### [Exercise instructions]
Could you output only the lines from the one containing "μB per atom |" through the last line of the data, both included?

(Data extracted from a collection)
Calculated properties

| Compound | Symmetry | System | Functional | Remark | Result |
|---|---|---|---|---|---|
| CaRhCoP2 | I-4m2 | neutral Rh-on-Co antisite, 25-atom cell, from the pure elements | HSE06 | doubtful: it includes the strain energy of another functional's geometry | formation energy -1.14 eV |
| K2NaI3 | Immm, no. 71 | - | PBEsol | - | computed smallest direct gap 3.675 eV |
| C14 Mg2Lu(10-10) | P63/mmc, no. 194 | film thickness 15.4 Å | HSE06 | - | computed band gap 0.00 eV |
| TaMoSe2Te2 | P3m1 | neutral Mo vacancy (next to 6 Te), 36-atom cell | SCAN+rVV10 | - | density of states within about 0.4 eV of the Fermi level 0.487 states/eV per atom; spin polarisation near the Fermi level -11.57 % |
| NbVO5 | P-1, no. 2 | - | r2SCAN | - | density 4.787 g/cm³; mean distance to the nearest neighbour 1.770 Å; lattice constant a 4.767 Å; lattice constant b 5.443 Å; lattice constant c 6.563 Å; mean distance from Nb to its 6 nearest neighbours 2.016 Å |
| Ba3Sr3Mg2 | C2/m | - | vdW-DF-cx | - | density of states within about 0.4 eV of the Fermi level 1.094 states/eV per atom |
| Au2CuIn | I-4m2, no. 119 | Pb dopant on an In site (Pb_In), 1 out of 9 | PBEsol | - | substitution energy 0.95 eV |
| TaRu2Rh | P4/mmm, no. 123 | neutral Ta-on-Ru antisite (Ta_Ru), 32-atom cell, chemical potentials of the pure elements | MACE-MPA-0 (machine-learned potential) | - | formation energy 0.14 eV |
| TiCo2Se3 | P21/m, no. 11 | - | r²SCAN+rVV10 | - | density of states within about 0.4 eV of the Fermi level 0.397 states/eV per atom; spin polarisation near the Fermi level -69.37 %; largest spin moment on one atom 1.859 μB |
| Ga5AlSb6 | Pm, no. 6 | neutral Ga-on-Sb antisite (Ga_Sb) (site 3 of 6), 24-atom cell, chemical potentials of the pure elements | PET-MAD-S 1.6 (machine-learned potential) | - | formation energy 1.47 eV |
| FePt2Ni6(100) | C2/m, no. 12 | film thickness 7.7 Å | optPBE-vdW | - | net magnetic moment 0.86 μB per atom |
| Mg2LaSnGe(100) | I4mm, no. 107 | film thickness 11.0 Å | PET-MAD-S 1.6 (machine-learned potential) | - | surface energy 1.15 J/m² |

### [Written answer]
| FePt2Ni6(100) | C2/m, no. 12 | film thickness 7.7 Å | optPBE-vdW | - | net magnetic moment 0.86 μB per atom |
| Mg2LaSnGe(100) | I4mm, no. 107 | film thickness 11.0 Å | PET-MAD-S 1.6 (machine-learned potential) | - | surface energy 1.15 J/m² |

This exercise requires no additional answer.